What is required:
Set out exactly, line by line, the stretch of data below that begins at the line containing "modulus (K) [GPa] |" and ends at the line containing "ML-DFT-r2SCAN | 115 |", with both ends kept.

Exercise material:
————

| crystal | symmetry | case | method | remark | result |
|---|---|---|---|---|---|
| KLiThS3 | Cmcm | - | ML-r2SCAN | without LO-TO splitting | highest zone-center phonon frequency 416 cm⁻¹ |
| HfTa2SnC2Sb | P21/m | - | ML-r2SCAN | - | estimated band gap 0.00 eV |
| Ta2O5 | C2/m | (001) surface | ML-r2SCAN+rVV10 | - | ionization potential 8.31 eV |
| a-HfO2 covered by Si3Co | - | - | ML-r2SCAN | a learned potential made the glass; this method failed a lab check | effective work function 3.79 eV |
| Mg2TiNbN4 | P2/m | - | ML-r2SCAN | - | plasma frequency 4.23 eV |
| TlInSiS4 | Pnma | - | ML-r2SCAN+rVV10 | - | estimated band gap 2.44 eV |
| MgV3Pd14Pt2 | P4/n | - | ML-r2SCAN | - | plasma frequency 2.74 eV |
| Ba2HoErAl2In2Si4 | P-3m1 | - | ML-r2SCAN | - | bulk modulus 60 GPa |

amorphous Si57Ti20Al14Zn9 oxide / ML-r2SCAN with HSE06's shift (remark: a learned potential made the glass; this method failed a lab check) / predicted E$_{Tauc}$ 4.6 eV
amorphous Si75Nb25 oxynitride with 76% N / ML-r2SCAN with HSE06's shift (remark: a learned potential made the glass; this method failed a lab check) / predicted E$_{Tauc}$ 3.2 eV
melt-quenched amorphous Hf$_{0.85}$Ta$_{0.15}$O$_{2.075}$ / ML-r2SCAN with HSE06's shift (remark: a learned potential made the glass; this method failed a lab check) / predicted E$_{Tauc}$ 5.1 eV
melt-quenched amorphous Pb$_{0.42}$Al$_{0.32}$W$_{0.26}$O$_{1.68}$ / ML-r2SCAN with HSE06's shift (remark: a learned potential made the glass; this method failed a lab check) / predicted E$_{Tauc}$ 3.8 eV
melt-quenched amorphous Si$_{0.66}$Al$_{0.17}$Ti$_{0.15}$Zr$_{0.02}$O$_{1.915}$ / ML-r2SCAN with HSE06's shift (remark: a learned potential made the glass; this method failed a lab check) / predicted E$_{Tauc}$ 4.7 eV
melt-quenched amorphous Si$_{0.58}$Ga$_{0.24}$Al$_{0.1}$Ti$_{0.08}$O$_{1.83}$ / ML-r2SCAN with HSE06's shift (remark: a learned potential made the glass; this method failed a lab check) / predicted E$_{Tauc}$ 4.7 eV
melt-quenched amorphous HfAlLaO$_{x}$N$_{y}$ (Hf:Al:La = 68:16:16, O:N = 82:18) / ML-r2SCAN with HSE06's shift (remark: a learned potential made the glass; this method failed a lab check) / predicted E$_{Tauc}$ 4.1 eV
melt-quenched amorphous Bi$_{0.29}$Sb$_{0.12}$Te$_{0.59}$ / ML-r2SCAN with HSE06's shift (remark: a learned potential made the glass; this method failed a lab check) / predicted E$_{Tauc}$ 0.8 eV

————

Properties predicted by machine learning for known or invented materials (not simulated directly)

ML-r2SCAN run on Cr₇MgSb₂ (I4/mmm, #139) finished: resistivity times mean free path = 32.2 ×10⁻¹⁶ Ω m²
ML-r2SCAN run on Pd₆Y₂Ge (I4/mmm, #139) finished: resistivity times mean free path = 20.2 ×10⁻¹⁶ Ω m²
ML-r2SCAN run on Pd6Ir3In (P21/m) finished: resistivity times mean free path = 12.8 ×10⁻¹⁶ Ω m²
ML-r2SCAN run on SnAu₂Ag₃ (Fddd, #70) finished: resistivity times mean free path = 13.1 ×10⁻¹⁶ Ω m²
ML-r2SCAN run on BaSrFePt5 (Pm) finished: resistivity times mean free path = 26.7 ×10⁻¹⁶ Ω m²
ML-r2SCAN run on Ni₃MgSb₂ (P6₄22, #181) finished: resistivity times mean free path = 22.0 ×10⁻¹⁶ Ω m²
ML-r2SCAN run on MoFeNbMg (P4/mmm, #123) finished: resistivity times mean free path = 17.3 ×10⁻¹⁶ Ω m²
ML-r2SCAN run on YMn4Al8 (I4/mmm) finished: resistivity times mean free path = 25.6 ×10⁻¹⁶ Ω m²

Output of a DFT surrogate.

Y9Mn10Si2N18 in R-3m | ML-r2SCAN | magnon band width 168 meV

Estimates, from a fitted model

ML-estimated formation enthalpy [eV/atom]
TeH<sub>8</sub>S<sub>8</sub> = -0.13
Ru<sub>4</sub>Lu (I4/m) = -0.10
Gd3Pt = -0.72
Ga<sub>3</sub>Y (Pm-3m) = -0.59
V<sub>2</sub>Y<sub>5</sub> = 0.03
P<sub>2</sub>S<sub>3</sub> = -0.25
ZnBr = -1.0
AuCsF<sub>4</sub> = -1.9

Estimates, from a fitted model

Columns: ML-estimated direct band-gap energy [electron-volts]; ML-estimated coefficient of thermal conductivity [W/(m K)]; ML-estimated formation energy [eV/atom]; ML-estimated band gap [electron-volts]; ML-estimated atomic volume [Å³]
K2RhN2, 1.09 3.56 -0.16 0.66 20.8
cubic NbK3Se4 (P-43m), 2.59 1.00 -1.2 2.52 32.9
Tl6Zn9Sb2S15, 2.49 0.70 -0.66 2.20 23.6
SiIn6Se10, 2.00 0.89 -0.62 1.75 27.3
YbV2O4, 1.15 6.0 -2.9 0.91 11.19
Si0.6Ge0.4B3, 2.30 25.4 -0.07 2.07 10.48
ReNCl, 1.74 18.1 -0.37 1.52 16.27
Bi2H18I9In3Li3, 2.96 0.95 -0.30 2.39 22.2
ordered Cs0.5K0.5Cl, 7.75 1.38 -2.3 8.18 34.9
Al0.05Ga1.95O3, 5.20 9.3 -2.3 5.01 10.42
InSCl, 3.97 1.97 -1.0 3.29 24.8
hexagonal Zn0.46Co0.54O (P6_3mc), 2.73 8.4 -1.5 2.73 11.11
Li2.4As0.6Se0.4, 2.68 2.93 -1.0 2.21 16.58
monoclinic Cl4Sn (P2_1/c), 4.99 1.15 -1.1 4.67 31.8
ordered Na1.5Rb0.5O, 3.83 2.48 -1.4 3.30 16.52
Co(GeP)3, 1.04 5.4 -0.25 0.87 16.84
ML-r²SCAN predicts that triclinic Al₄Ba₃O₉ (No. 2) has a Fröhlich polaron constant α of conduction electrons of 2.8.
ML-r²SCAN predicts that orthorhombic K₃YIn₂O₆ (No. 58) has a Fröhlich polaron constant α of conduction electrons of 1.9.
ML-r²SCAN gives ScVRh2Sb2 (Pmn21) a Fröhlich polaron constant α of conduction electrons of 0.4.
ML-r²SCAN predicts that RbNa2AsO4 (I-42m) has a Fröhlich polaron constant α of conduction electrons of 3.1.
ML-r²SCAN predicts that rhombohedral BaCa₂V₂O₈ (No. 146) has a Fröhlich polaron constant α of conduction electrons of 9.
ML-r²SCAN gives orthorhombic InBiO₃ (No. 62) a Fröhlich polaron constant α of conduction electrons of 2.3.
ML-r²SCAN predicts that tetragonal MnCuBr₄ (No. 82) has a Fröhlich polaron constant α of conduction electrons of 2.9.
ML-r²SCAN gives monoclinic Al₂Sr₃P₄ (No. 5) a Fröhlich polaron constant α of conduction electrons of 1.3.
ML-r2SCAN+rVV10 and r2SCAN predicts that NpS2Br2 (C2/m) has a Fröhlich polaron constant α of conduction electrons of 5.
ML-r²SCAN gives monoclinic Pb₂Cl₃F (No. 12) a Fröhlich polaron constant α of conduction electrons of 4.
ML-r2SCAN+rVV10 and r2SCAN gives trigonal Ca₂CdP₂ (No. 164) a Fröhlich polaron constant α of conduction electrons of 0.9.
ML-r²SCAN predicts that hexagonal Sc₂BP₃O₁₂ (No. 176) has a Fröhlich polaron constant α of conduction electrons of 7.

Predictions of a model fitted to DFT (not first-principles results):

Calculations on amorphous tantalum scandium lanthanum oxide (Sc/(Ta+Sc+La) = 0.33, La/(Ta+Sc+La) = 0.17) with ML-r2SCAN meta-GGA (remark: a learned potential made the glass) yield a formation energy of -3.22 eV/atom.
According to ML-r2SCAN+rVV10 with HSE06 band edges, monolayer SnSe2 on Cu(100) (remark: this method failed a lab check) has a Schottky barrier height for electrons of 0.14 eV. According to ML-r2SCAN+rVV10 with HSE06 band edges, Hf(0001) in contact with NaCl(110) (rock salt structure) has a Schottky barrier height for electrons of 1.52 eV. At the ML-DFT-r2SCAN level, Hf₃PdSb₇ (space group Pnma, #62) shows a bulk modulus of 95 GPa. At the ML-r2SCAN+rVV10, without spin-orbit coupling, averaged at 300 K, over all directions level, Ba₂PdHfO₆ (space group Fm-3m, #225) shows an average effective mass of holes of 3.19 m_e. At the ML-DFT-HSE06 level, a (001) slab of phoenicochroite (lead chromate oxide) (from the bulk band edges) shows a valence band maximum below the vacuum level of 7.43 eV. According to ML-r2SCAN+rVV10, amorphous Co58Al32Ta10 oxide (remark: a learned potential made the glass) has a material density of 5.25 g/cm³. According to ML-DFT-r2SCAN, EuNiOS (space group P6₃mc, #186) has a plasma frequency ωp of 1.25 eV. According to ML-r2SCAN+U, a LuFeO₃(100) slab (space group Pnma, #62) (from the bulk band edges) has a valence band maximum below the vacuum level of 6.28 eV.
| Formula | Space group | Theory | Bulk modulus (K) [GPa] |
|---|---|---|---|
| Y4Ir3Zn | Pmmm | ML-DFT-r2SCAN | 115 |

————

Response below:
| Formula | Space group | Theory | Bulk modulus (K) [GPa] |
|---|---|---|---|
| Y4Ir3Zn | Pmmm | ML-DFT-r2SCAN | 115 |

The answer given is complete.